→ **YOUR ASSIGNMENT**
Look through the records below, and whenever a line contains "cubic", copy it.

→ **DATA EXTRACTS**
..............................

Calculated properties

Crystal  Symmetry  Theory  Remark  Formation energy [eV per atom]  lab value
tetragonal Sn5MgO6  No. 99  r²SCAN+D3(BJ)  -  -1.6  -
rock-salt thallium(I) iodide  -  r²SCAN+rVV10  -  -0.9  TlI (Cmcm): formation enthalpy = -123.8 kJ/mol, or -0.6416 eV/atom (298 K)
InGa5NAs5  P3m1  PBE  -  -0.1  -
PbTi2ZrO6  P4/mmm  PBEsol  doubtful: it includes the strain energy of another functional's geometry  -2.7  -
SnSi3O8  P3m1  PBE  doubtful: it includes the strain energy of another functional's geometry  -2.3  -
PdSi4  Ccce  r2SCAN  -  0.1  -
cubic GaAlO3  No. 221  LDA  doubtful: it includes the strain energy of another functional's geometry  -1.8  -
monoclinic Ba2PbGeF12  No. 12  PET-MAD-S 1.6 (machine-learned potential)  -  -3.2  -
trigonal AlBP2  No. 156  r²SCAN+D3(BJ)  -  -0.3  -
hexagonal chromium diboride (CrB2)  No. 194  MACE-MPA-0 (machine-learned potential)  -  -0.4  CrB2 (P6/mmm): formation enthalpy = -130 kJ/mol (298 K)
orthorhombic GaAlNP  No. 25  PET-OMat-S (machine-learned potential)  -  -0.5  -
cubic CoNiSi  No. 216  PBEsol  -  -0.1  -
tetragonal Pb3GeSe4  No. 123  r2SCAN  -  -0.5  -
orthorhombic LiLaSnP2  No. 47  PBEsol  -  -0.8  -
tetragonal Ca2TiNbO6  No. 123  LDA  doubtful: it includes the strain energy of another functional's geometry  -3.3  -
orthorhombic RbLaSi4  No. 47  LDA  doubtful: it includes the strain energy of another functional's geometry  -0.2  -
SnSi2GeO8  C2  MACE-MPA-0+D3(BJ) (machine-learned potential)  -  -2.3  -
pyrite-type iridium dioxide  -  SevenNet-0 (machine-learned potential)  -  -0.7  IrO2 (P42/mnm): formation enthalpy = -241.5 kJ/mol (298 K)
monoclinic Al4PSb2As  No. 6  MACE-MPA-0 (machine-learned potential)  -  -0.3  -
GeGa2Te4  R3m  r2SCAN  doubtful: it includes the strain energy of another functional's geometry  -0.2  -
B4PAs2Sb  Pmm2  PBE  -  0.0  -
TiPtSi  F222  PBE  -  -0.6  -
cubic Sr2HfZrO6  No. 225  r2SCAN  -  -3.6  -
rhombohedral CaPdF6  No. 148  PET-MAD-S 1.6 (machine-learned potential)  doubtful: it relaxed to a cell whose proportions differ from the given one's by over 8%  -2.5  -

..............................

→ **YOUR SOLUTION**
cubic GaAlO3  No. 221  LDA  doubtful: it includes the strain energy of another functional's geometry  -1.8  -
cubic CoNiSi  No. 216  PBEsol  -  -0.1  -
cubic Sr2HfZrO6  No. 225  r2SCAN  -  -3.6  -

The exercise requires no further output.